## WHAT YOU WILL DO
Every line in the data below from the one containing "With ML-RPBE, we" down to the one containing "Calculations on a PdP3O9(010)", both included, must be retyped exactly; no other line is to appear.
*** Opening of SOURCE RECORDS ***
Neural-network predictions (not first-principles results).

Calculations on a Cu2CTe3(1-10) slab (P1) with ML-r²SCAN+rVV10 yield an E_vac − EF of 4.86 eV.
With ML-HSE06, we obtain for Ca18SnGe6O4 (P2) an ε_inf of 12.2.
With ML-r²SCAN+rVV10, we obtain for a neutral V_Sn center in tin ditelluride (I-42d) (Sn-rich limit) a formation energy E_f of 1.36 eV.
With ML-r2SCAN, we obtain for RbMgH3 (P63/mmc) an ε_inf of 3.28.
With ML-HSE06, we obtain for a N_O center in ordered MgTi0.5Hf0.5SiO5 (P-1) (remark: further charges may be stable) an E(0/-1) - E_VBM of 2.12 eV.
With ML-HSE06, we obtain for BaCu2O4 (Imma) an ε_inf of 4.77.
Calculations on HfNiAl (P-62m) with ML-r2SCAN yield an estimated band gap Eg of 0.00 eV.
With an ML model of a dielectric-dependent hybrid with spin–orbit coupling, we obtain for NaTa0.25Sb0.75O3/KTa0.5Sb0.5O3 on Ba0.5Pb0.5TiO3(001) (remark: this method failed a lab check) a conduction band offset of the second layer with respect to the first layer of 1.27 eV.
Calculations on Fr4RuO5 (I4) with ML-HSE06 yield an ε_inf of 3.75.
With ML-r2SCAN, we obtain for HfNi3Se4 (P-43m) a B0 of 39.9 GPa.
Calculations on Dy2Zn9Te7S5 (P3) with ML-r2SCAN yield an electron band mass of 0.43 m_e.
With ML-r2SCAN, we obtain for the (21-31) surface of Mg3MoO6 (R-3) a γ_surf of 1.11 J/m^2.
Calculations on Y10Mg3Ru (P6_3/mmc) with ML-r2SCAN yield an E_form of -0.12 eV per atom.
With ML-r2SCAN, we obtain for Sr10As2Se7 (C2/m) (remark: without LO-TO splitting) a maximum zone-center phonon frequency (no LO-TO splitting) of 183 cm^-1.
Calculations on YZn2TaN4 (Pmn21) with ML-r2SCAN yield a hole eff. mass of 1.61 m_e.
With ML-r2SCAN, we obtain for Cu2HgTlSe4 (I-42m) an E_form of -0.24 eV per atom.
Calculations on Sr3Au4H11 (Fmm2) with ML-r2SCAN yield a B0 of 54 GPa.
With ML-r²SCAN+rVV10, we obtain for CsGeAsBr6 (P-1) an electron band mass of 0.98 m_e.
With ML-r2SCAN, we obtain for Ba5Ir4O14 (Cmmm) an E_form of -1.90 eV per atom.
Calculations on a-B0.53Si0.37Zn0.1O1.635 with ML-r2SCAN (remark: a learned potential made the glass) yield a static dielectric constant of 4.17.
With ML-RPBE, we obtain for a VCuAl2(001) slab (P4/mmm) a ΔE_S (RPBE) of -2.37 eV.
Calculations on a PdP3O9(010) slab (Cc) (from the bulk band edges) with ML-r2SCAN yield an IP of 8.69 eV.
Calculations on a Se_i center in BiVSe4 (I4_1/a) (under the most favorable growth conditions for the defect) with ML-r²SCAN with HSE06 band edges (remark: further charges may be stable) yield a formation energy for EF in the middle of the band gap of 1.12 eV.
Calculations on a-Hf0.74La0.2Sc0.06O1.87 with ML-r²SCAN with HSE06's shift (remark: a learned potential made the glass; this method failed a lab check) yield an estimated Tauc gap energy ET of 5.51 eV.
Calculations on a dilute Pd impurity in titanium (P6_3/mmc) with ML-r2SCAN yield a solution enthalpy referenced to the pure solute element of -0.73 eV.
With ML-r²SCAN+rVV10, we obtain for the cubic zinc sulfide (100)/Zr3GeO8 (001) interface (remark: this method failed a lab check) a work of separation of 1.01 J/m^2.
Calculations on Sc vacancy in La3ScO6 (R-3) with ML-r²SCAN with HSE06 band edges (remark: further charges may be stable) yield an E(+1/0) - E_VBM of 1.13 eV.
Calculations on Li2SrCr2Se5 (P-1) with ML-r2SCAN yield a total (electronic + ionic) dielectric constant of 16.2.
With ML-r2SCAN, we obtain for La4CrOSe6 (Pmn21) a shear modulus G of 29.6 GPa.
Calculations on Sc6U2Si6Mo2O33 (P1) with ML-r2SCAN yield an E_form of -3.16 eV per atom.
Calculations on Li2Ga2GeTe6 (Fdd2) with ML-r2SCAN yield an ε_inf of 7.66.
Calculations on Ru7PtO16 (P-6m2) with ML-r2SCAN (remark: without LO-TO splitting) yield a maximum zone-center phonon frequency (no LO-TO splitting) of 711 cm^-1.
*** Close of SOURCE RECORDS ***
## RESULT OF THIS EXERCISE
With ML-RPBE, we obtain for a VCuAl2(001) slab (P4/mmm) a ΔE_S (RPBE) of -2.37 eV.
Calculations on a PdP3O9(010) slab (Cc) (from the bulk band edges) with ML-r2SCAN yield an IP of 8.69 eV.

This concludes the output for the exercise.